**What this task involves**. Please report the number of lines in the entries below that contain "reactant", with nothing added.

Stored data entries
[Start of Attachment]
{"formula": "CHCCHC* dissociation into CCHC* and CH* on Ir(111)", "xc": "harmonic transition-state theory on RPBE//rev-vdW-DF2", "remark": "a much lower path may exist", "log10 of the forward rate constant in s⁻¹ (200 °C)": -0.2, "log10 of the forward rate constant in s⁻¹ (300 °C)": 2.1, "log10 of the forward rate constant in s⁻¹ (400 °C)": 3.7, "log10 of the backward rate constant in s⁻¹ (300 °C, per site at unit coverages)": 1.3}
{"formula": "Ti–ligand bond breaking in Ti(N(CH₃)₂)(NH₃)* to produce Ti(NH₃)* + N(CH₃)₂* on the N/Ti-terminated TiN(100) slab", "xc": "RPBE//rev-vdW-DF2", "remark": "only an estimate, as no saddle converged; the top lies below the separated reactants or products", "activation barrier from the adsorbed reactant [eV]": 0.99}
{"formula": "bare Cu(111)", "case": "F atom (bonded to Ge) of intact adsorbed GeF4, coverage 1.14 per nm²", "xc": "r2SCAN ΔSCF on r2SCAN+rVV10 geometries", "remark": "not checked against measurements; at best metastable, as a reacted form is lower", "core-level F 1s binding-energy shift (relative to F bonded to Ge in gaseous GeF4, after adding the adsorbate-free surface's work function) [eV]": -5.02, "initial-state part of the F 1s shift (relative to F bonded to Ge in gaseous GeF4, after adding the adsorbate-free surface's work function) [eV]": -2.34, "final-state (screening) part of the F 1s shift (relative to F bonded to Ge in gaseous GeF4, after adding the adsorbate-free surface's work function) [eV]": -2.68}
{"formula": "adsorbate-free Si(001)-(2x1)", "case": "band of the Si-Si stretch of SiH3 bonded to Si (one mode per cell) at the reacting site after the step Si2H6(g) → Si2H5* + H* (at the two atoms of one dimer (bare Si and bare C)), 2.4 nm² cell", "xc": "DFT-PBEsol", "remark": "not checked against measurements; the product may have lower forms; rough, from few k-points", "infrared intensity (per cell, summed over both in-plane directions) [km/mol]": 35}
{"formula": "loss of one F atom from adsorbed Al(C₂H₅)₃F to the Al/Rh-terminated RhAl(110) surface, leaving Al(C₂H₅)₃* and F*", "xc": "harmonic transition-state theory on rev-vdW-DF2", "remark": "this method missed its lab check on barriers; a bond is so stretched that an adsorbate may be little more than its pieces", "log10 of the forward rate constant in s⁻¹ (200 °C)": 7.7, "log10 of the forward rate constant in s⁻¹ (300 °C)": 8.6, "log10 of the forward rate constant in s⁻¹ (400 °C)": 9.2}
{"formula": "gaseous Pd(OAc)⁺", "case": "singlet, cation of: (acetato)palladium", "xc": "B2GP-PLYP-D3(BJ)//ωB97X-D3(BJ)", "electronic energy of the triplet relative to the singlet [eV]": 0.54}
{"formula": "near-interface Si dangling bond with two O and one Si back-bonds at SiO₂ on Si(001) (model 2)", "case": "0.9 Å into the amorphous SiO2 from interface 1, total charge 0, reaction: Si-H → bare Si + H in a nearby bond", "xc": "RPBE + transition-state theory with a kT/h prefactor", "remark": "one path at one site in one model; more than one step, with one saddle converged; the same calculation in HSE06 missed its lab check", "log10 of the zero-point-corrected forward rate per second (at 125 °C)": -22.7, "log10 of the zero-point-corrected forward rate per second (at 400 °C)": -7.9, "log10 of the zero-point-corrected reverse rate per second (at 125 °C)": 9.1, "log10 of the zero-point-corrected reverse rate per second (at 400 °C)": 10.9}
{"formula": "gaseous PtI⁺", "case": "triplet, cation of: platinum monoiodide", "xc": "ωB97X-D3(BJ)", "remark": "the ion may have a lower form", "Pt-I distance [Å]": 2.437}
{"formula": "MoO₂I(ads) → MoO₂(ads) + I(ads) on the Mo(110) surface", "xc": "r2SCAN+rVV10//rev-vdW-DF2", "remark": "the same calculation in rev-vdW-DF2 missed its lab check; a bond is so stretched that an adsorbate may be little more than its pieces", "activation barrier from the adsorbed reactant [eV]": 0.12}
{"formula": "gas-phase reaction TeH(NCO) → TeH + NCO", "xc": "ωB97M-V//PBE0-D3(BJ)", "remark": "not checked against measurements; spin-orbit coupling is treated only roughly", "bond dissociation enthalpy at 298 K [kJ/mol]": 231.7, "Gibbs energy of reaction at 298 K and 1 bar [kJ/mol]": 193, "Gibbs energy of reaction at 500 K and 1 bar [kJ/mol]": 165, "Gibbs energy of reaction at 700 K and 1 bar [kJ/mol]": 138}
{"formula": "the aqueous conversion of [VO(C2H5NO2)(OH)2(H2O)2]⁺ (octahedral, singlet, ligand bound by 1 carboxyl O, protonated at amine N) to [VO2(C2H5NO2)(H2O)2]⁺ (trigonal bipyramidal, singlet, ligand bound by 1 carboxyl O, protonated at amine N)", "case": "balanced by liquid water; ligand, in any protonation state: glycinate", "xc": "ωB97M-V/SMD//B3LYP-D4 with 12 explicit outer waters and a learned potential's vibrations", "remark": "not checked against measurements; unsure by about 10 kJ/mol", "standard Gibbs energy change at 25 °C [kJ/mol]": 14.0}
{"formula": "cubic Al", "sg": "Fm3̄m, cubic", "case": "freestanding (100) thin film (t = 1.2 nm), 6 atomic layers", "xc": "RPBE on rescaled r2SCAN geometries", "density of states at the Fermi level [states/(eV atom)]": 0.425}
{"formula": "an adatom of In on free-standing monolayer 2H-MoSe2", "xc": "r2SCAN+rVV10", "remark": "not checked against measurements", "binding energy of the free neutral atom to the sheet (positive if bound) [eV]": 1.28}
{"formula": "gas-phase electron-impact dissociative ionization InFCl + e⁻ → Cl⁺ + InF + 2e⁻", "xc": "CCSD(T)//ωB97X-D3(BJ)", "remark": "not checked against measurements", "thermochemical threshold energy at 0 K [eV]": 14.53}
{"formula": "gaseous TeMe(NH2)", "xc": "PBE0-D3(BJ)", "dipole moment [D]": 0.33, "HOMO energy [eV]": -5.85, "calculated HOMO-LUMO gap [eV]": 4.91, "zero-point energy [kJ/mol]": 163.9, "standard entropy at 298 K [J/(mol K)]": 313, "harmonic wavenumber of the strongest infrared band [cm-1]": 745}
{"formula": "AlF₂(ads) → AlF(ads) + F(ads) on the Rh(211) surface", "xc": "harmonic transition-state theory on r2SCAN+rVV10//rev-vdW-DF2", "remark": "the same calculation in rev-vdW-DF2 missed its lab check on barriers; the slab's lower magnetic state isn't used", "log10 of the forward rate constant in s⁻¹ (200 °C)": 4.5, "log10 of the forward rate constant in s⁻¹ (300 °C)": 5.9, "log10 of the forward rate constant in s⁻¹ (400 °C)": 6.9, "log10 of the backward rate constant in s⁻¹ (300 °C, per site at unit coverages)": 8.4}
[End of Attachment]
[Start of Attachment]
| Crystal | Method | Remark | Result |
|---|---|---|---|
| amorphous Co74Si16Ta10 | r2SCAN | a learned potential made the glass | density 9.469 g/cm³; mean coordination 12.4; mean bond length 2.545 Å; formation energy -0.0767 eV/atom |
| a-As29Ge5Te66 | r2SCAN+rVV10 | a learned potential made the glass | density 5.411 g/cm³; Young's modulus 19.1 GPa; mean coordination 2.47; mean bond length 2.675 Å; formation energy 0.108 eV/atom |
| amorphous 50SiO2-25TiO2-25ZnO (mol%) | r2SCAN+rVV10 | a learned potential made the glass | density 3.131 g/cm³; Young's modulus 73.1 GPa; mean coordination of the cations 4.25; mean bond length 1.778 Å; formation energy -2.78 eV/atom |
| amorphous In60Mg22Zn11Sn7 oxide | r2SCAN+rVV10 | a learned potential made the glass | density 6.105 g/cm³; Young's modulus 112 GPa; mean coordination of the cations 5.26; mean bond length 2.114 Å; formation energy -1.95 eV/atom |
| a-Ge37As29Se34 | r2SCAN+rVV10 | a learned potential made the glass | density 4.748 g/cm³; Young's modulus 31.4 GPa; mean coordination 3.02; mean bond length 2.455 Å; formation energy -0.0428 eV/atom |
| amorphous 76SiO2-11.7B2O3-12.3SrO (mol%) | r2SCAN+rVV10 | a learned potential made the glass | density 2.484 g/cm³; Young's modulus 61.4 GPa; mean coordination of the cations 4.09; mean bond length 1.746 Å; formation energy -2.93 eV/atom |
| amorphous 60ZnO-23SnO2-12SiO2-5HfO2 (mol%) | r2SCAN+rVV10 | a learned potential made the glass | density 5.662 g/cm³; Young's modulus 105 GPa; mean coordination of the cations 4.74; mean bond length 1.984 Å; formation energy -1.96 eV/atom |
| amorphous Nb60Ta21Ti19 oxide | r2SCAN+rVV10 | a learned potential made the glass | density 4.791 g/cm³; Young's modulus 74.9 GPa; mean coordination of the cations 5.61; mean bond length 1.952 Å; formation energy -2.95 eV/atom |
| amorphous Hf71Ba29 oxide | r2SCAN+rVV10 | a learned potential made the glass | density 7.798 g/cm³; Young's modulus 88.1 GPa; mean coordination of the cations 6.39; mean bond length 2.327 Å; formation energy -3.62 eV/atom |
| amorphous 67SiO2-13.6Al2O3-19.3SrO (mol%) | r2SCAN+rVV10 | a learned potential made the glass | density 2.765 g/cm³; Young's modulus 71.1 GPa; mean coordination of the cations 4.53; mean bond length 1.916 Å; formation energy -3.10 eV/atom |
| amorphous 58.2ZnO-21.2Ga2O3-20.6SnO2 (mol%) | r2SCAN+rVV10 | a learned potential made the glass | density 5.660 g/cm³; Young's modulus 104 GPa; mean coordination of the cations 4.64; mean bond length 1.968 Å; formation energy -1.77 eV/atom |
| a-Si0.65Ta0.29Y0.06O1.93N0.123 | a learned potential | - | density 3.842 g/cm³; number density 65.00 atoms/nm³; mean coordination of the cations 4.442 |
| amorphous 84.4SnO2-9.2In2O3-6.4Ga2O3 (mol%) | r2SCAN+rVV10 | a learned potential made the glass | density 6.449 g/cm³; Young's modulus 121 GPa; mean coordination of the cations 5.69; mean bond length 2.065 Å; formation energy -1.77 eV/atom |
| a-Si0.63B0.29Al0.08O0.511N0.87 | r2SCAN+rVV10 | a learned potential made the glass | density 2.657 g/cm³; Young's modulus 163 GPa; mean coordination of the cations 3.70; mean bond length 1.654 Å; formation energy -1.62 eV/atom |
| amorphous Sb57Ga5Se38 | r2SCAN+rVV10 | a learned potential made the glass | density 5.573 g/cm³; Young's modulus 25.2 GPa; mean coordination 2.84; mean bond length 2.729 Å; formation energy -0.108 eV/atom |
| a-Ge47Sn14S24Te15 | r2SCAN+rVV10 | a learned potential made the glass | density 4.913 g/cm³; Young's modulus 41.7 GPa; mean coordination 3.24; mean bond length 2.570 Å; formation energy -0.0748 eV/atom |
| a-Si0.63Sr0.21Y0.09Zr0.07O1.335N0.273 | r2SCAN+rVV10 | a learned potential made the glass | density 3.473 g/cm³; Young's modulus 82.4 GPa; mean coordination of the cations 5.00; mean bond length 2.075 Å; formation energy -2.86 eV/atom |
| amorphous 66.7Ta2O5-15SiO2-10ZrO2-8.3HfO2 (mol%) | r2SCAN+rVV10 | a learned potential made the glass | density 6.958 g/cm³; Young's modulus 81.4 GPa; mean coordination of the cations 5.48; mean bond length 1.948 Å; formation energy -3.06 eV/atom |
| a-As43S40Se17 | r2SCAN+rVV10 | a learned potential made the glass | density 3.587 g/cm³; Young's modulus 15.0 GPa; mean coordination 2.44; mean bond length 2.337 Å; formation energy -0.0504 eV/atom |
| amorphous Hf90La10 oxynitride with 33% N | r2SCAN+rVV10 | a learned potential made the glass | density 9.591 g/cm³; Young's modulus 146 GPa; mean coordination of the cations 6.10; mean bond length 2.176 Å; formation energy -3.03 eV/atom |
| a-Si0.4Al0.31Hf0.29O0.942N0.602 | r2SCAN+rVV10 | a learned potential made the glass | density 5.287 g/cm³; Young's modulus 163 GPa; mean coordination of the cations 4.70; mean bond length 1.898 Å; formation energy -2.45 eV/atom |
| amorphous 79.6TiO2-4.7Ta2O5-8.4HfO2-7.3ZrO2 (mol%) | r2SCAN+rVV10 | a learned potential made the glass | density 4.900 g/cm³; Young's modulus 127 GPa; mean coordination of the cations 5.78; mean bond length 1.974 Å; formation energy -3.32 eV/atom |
[End of Attachment]
**Result of the task**. 2